Work to complete. Extract precisely the lines of the entries below, from the first line through the line containing "## La5Sn2N2 [P4/mmm]".

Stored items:
▼

Estimates from a network trained on simulations for materials that may not exist (not calculations):

## Pb(001) coating on Bi2O3(010) (bismite type)
ML-r2SCAN+rVV10 results
remark: this method failed a lab check
work of separation: 0.34 J m-2

## hexagonal Sc5Ge3(10-10) with a body-centered cubic Mo(110) overlayer, coincidence cell 2
ML-r2SCAN+rVV10 results
remark: this method failed a lab check
work of separation: 3.74 J m-2

## La5Sn2N2 [P4/mmm]
ML-r2SCAN+rVV10 results
K_0: 69 GPa

## Tb2GeO4Se [P6_3], calculated at 300 K
ML-DFT (r2SCAN) results
κ_L (isotopically pure): 2.29 W/(m K)

## tungsten(VI) oxytetrabromide (WOBr4) [I4]
ML-DFT (r2SCAN) results
remark: without LO-TO splitting
maximum zone-center phonon frequency (no LO-TO splitting): 700 1/cm

## NaLaEuH6 [P3]
ML-DFT (r2SCAN) results
optical permittivity ε_opt: 5.51

## Y8In6Cu4Te2S3 [Pn-3]
ML-DFT (r2SCAN) results
r2SCAN plasma frequency: 2.08 eV

## Pb2CrTaO6 [P-1]
ML-HSE06, on the structure from r2SCAN+U results
optical permittivity ε_opt: 5.95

Values estimated by a neural network for materials that may not exist (not first-principles results).

ML-DFT (r2SCAN) predicts that FeB4 on AlGaN2(10-10) has an interfacial energy of 2.22 J m-2.
ML-DFT (r2SCAN) gives ScB12/InAlAs2(110) an interfacial energy of 1.67 J m-2.
ML-DFT (r2SCAN) gives HfPd3/Si(111), with S segregation an interfacial energy of 0.63 J m-2.
ML-DFT (r2SCAN) gives CoSi on GaP(110) an interfacial energy of 1.82 J m-2.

Machine-learning estimates for known or invented materials (not calculations)

Calculations on BaGa2O7Sb2 in R32, no. 155 (at a temperature of 300 K) with ML-r2SCAN meta-GGA yield a heat-capacity-weighted anharmonic phonon linewidth as a percentage of frequency of 3.8.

Co(Li3PO4)2(Li2PO4)2 (P-1) by ML-r2SCAN+U+rVV10 => Curie-Weiss temperature θCW 0 K
triclinic PdP10 (P-1) by ML-r2SCAN+rVV10 => mean sound velocity vm 3.10 km/s
tetragonal Na2Ti2Fe8B9 (P42/n) by ML-r2SCAN => elastic modulus c13 53 GPa
rhombohedral Y2Pd4CuSb3 (R32) by ML-r2SCAN => ρλ product along the least favorable axis 32.4 ×10⁻¹⁶ Ω m²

Output of a DFT surrogate for real and hypothetical materials

Formula & Symmetry & Case & Functional & Remark & Formation energy with Fermi level in mid gap [eV] \\
\hline
Ag2BeSnS4 & I-4 & In_{Sn}, in the growth that favours it most & ML-r2SCAN with HSE06 band edges & further charges may be stable & 0.30 \\
GaAlP2 & R3m & Vac_{P}, in the growth that favours it most & ML-r2SCAN with HSE06 band edges & further charges may be stable & 2.86 \\
Cu2GaAlSe2S2 & C2 & N_{S}, in the growth that favours it most & ML-r2SCAN with HSE06 band edges & further charges may be stable & 1.71 \\
Mg2CdZnSe4 & I-42m & F_{Se}, in the growth that favours it most & ML-r2SCAN+rVV10 with HSE06 band edges & further charges may be stable & 1.29 \\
Approximate values from a learned model for materials that may not exist (not first-principles results).

ML-r2SCAN+U run on Co1 Fe1 O8 Pb1 Pu1 (Cc) finished: estimated lowest direct bandgap = 0.8 eV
Pr$_5$Ge$_3$N (P6$_3$/mcm) by ML-DFT (r2SCAN) => λ$_{dip}$ (reflectance) 618 nm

Estimates, from a fitted model

For each compound: ML-estimated fundamental gap [electron volts]; ML-estimated volume per atom [Å³]; ML-estimated Debye characteristic temperature [K]; ML-estimated high-frequency dielectric constant; ML-estimated bulk modulus [gigapascals]
Sr6Be3Al4As10 1.37, 23.2, 301, 8.6, 55
Sr<sub>6</sub>Eu<sub>3</sub>Ti<sub>3</sub>P<sub>4</sub>S<sub>25</sub> 1.78, 23.3, 265, 5.4, 41.2
Eu<sub>10</sub>Se<sub>13.8</sub>S<sub>0.2</sub>O (I4<sub>1</sub>/acd) 1.25, 25.4, 203, 8.6, 64
Rb<sub>2</sub>WI<sub>6</sub> 0.99, 40.2, 98.9, 5.0, 12.6
Zn0.8Be0.2Te 2.59, 26.9, 239, 7.3, 54
Cd<sub>0.1</sub>Mg<sub>0.9</sub>Te 3.12, 32.8, 191, 5.1, 39.1
NaNdO<sub>2</sub> 5.09, 15.16, 401, 3.56, 85
Ho4AlSb0.8Bi0.2S9 2.07, 21.7, 275, 6.9, 69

# Output of a DFT surrogate for possibly hypothetical materials (not calculations)

## C48H26S2 [C2]
ML-HSE06 hybrid DFT results
estimated minimum vertical gap between the valence and conduction bands: 2.26 eV

## Cs₂InGaSe₄ [I-42m]
ML-HSE06 hybrid DFT results
estimated minimum vertical gap between the valence and conduction bands: 3.05 eV

## Na2GaIO6 [R3]
ML-HSE06 hybrid DFT results
estimated minimum vertical gap between the valence and conduction bands: 4.37 eV

## SrZn₃Se₄ [P-43m]
ML-HSE06 hybrid DFT results
estimated minimum vertical gap between the valence and conduction bands: 2.25 eV

## Ge12H14Y2O2S2 [P-1]
ML-r2SCAN+rVV10 results
estimated minimum vertical gap between the valence and conduction bands: 1.66 eV

## SrLaFePtO₆ [Pc]
ML-r2SCAN+U results
estimated minimum vertical gap between the valence and conduction bands: 1.62 eV

## Li₃Te₆PS₁₉ [Pmn2₁]
ML-HSE06 hybrid DFT results
estimated minimum vertical gap between the valence and conduction bands: 1.99 eV

## Sr₂GeO₄ [I222]
ML-HSEsol results
estimated minimum vertical gap between the valence and conduction bands: 5.40 eV

## Al(CH₃)₅(BH₄)₃ [P6₃]
ML-r2SCAN+rVV10 results
estimated minimum vertical gap between the valence and conduction bands: 6.71 eV

## Cd₂HfSnO₆ [P2₁/c]
ML-HSE06 hybrid DFT results
estimated minimum vertical gap between the valence and conduction bands: 3.89 eV

## C₂₂H₂₄Mn₂O₆ [P-1]
ML-HSE06 hybrid DFT results
estimated minimum vertical gap between the valence and conduction bands: 4.27 eV

## Na₄O(O₂) [P6₃mc]
ML-r2SCAN meta-GGA results
estimated minimum vertical gap between the valence and conduction bands: 2.08 eV

## CaMgTeO₆ [P312]
ML-r2SCAN+U results
estimated minimum vertical gap between the valence and conduction bands: 3.17 eV

## Nb₂AsSe₁₀ [P2₁2₁2]
ML-r2SCAN+rVV10 results
estimated minimum vertical gap between the valence and conduction bands: 0.71 eV

## CdMgRh₂O₅ [P2/m]
ML-r2SCAN meta-GGA results
estimated minimum vertical gap between the valence and conduction bands: 1.20 eV

## Rb₂NaAlH₆ [Fm-3m]
ML-r2SCAN meta-GGA results
estimated minimum vertical gap between the valence and conduction bands: 3.36 eV

## CaCoSnO₄ [Imma]
ML-r2SCAN+U results
estimated minimum vertical gap between the valence and conduction bands: 2.06 eV

## NaB₁₅ [I2₁2₁2₁]
ML-r2SCAN meta-GGA results
estimated minimum vertical gap between the valence and conduction bands: 1.65 eV

## SrTm₂O₄ [Cmcm]
ML-HSE06 hybrid DFT results
remark: 4f levels left out
estimated minimum vertical gap between the valence and conduction bands: 4.87 eV

## SrYCuS3 [Pnma]
ML-HSE06 hybrid DFT results
estimated minimum vertical gap between the valence and conduction bands: 2.19 eV

## SrTe2 [Pa-3]
ML-r2SCAN+rVV10 results
estimated minimum vertical gap between the valence and conduction bands: 1.93 eV

## Sr₃As₂ [Ia-3]
ML-r2SCAN+rVV10 results
estimated minimum vertical gap between the valence and conduction bands: 1.45 eV

## GeSiTe₃ [P2₁/c]
ML-HSE06 hybrid DFT results
estimated minimum vertical gap between the valence and conduction bands: 1.55 eV

## Ag₁₀Si₄O₁₃ [P-1]
ML-HSE06 hybrid DFT results
estimated minimum vertical gap between the valence and conduction bands: 1.66 eV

Predictions of a model fitted to DFT for materials that may not exist:

Task: estimate the ML-DFT-HSE06 result for Bi₂₄NbSb₇Te₄₈ [P1, triclinic].
Answer: predicted VBM–CBM gap 0.6 eV

Q: What does ML-DFT-HSE06 give for Bi₇WSi₈O₂₈ [C2/m, monoclinic]?
A: The predicted VBM–CBM gap is 1.7 eV.

Q: What does ML-DFT-HSE06 give for RbSbTeO6 [Imma]?
A: The predicted VBM–CBM gap is 2.9 eV.

Task: estimate the ML-DFT-HSE06 result for Li₆Ca₈CdPbO₂F₂₂ [Pm, monoclinic].
Answer: predicted VBM–CBM gap 4.6 eV

Task: estimate the ML-DFT-HSE06 result for ZnTiS(AsO4)3 [R3c].
Answer: predicted VBM–CBM gap 2.3 eV

Q: What does ML-HSE06+D3 give for In₂O₂HCl [P3̄m1, trigonal]?
A: The predicted VBM–CBM gap is 2.6 eV.

Q: What does ML-DD-RSH-CAM with spin-orbit coupling give for LiCuAl₂S₄ [P2₁, monoclinic]?
A: The predicted VBM–CBM gap is 4.9 eV.

Q: What does ML-DFT-HSE06 give for CdBeAsF [P4/nmm]?
A: The predicted VBM–CBM gap is 1.4 eV.

Task: estimate the ML-DFT-HSE06 result for Lu2Te5O13 [P-1].
Answer: predicted VBM–CBM gap 4.2 eV

Task: estimate the ML-DFT-HSE06 result for Mn₅GeO₈ [C2, monoclinic].
Answer: predicted VBM–CBM gap 1.6 eV

Q: What does ML-G0W0 with spin-orbit coupling give for MgHg₄Te₅ [I4̄, tetragonal]?
A: The predicted VBM–CBM gap is 0.4 eV.

Q: What does ML-DFT-HSE06 give for Nb₇Te₂Se₁₂ [Cm, monoclinic]?
A: The predicted VBM–CBM gap is 0.0 eV.

Task: estimate the ML-DFT-HSE06 result for NaCaAt3 [Cmmm].
Answer: predicted VBM–CBM gap 3.7 eV

Q: What does ML-DFT-HSE06 give for Sc7TaMo12O48 [P1]?
A: The predicted VBM–CBM gap is 0.5 eV.

Task: estimate the ML-DFT-HSE06 result for CaSc₇V₇O₂₈(WO₄) [I222, orthorhombic].
Answer: predicted VBM–CBM gap 4.3 eV

Task: estimate the ML-DFT-HSE06 result for PrZr₂F₁₁ [Ibam, orthorhombic] (remark: 4f levels left out).
Answer: predicted VBM–CBM gap 8.2 eV

Q: What does ML-DFT-HSE06 give for Fr₂CsRb₃Co₃Br₁₂ [Cc, monoclinic]?
A: The predicted VBM–CBM gap is 3.7 eV.

Q: What does ML-DFT-HSE06 give for CuB₃Ge₂Te₂ [Cmm2, orthorhombic]?
A: The predicted VBM–CBM gap is 0.6 eV.

Task: estimate the ML model of an optimally tuned hybrid with spin-orbit coupling result for Ge₂As₂Se₅ [P3̄m1, trigonal].
Answer: predicted VBM–CBM gap 0.5 eV

Q: What does ML-DFT-HSE06 give for PbPtI₄ [C2/m, monoclinic]?
A: The predicted VBM–CBM gap is 1.7 eV.

Task: estimate the ML-DFT-HSE06 result for Rb₃KAu₂O [Immm, orthorhombic].
Answer: predicted VBM–CBM gap 1.1 eV

Task: estimate the ML-DFT-HSE06 result for MgMn₂Cd₇Se₁₀ [I4̄, tetragonal].
Answer: predicted VBM–CBM gap 1.8 eV

Task: estimate the ML-DFT-HSE06 result for scheelite-type sodium gadolinium tungstate [I4̄, tetragonal].
Answer: predicted VBM–CBM gap 5.5 eV

Q: What does ML-DFT-HSE06 give for Sr₄Ga₃Sn₂Se₁₃ [R3, rhombohedral]?
A: The predicted VBM–CBM gap is 1.0 eV.

Q: What does ML-DFT-HSE06 give for LiGa(NH₂)₄ [P2₁, monoclinic]?
A: The predicted VBM–CBM gap is 4.7 eV.

Task: estimate the ML-DFT-HSE06 result for Pr₃Yb₃(ScO₃)₅ [P6₃mc, hexagonal] (remark: 4f levels left out).
Answer: predicted VBM–CBM gap 1.2 eV

Task: estimate the ML-DFT-HSE06 result for Ra₂EuVO₆ [Fm3̄m, cubic].
Answer: predicted VBM–CBM gap 2.6 eV

Task: estimate the ML-DFT-HSE06 result for TlGaO₂(OH)₂ [Cm, monoclinic].
Answer: predicted VBM–CBM gap 2.6 eV

Q: What does ML-DFT-HSE06 give for BaNiInZn [R3m]?
A: The predicted VBM–CBM gap is 0.0 eV.

Q: What does ML-evGW0 give for TaCrAu₂Se₈ [P1, triclinic]?
A: The predicted VBM–CBM gap is 0.6 eV.

Task: estimate the ML-DFT-HSE06 result for lanthanum nickel manganite [P2₁/c, monoclinic].
Answer: predicted VBM–CBM gap 2.8 eV

Q: What does ML-DFT-HSE06 give for RhBrF₂ [R3m, rhombohedral]?
A: The predicted VBM–CBM gap is 2.9 eV.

▲

Result.
Estimates from a network trained on simulations for materials that may not exist (not calculations):

## Pb(001) coating on Bi2O3(010) (bismite type)
ML-r2SCAN+rVV10 results
remark: this method failed a lab check
work of separation: 0.34 J m-2

## hexagonal Sc5Ge3(10-10) with a body-centered cubic Mo(110) overlayer, coincidence cell 2
ML-r2SCAN+rVV10 results
remark: this method failed a lab check
work of separation: 3.74 J m-2

## La5Sn2N2 [P4/mmm]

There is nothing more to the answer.